## The problem:
Scan the records for lines holding "rhombohedral". Say how many there are and give nothing else.

## Input records:
************
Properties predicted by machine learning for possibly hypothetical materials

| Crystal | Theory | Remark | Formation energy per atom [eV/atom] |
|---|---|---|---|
************
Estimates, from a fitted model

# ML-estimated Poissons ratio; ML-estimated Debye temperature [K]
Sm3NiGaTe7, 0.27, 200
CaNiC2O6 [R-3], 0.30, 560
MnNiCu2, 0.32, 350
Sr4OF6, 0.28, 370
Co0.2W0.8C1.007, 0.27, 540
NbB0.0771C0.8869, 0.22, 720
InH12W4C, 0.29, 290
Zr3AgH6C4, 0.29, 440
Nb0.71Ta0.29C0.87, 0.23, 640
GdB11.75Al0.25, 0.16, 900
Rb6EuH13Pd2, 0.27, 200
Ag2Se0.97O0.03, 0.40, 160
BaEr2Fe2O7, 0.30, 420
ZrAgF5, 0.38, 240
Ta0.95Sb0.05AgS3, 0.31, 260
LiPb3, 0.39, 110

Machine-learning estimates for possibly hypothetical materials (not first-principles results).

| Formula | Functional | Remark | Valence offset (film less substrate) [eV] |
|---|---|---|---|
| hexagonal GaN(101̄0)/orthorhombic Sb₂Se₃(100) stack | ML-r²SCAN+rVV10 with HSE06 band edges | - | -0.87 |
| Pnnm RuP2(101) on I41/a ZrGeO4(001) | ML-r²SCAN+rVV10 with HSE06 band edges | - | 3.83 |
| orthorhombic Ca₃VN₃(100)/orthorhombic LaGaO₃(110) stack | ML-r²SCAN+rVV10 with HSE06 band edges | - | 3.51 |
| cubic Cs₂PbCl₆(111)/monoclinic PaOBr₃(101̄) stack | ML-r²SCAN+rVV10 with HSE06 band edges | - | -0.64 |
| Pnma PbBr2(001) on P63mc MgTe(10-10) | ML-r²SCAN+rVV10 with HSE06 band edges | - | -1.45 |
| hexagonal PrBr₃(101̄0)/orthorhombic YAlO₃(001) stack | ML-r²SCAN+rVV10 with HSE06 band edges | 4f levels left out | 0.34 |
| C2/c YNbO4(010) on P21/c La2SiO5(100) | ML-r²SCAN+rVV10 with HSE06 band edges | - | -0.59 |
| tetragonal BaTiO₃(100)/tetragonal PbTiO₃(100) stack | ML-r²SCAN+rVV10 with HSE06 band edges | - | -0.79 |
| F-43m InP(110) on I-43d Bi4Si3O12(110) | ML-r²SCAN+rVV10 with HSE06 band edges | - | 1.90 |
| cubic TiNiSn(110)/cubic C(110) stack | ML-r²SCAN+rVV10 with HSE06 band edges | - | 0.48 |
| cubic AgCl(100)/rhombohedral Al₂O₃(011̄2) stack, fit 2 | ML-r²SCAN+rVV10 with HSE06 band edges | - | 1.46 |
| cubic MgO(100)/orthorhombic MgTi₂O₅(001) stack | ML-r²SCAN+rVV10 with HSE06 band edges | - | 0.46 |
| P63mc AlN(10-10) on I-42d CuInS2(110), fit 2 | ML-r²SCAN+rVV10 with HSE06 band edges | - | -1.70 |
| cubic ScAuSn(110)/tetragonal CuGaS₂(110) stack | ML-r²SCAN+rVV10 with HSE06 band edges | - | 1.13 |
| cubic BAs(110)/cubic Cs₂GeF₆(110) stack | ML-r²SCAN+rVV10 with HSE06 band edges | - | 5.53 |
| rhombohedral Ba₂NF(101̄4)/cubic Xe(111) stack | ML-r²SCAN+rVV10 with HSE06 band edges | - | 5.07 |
************
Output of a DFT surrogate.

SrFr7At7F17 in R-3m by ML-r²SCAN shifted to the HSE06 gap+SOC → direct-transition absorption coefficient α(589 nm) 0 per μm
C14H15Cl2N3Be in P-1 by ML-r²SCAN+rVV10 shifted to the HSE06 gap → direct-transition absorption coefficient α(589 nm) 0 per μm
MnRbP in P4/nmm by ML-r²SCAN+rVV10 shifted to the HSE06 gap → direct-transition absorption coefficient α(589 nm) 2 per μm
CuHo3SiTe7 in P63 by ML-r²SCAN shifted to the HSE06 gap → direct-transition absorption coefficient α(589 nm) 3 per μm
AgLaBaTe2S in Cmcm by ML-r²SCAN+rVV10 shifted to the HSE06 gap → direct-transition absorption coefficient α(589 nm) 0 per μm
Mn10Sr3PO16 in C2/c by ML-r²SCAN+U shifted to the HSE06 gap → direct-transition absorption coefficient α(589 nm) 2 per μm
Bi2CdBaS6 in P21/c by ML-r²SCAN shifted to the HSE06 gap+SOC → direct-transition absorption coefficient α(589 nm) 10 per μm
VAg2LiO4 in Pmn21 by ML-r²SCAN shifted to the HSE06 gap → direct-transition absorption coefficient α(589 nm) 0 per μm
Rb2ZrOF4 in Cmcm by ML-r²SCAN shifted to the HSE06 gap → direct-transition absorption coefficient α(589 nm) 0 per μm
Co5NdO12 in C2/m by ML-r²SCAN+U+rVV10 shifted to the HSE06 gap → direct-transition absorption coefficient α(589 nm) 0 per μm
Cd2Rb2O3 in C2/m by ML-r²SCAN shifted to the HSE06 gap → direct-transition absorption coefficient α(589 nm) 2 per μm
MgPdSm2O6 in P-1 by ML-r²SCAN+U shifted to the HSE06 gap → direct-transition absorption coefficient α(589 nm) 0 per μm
************
## Answer below:
2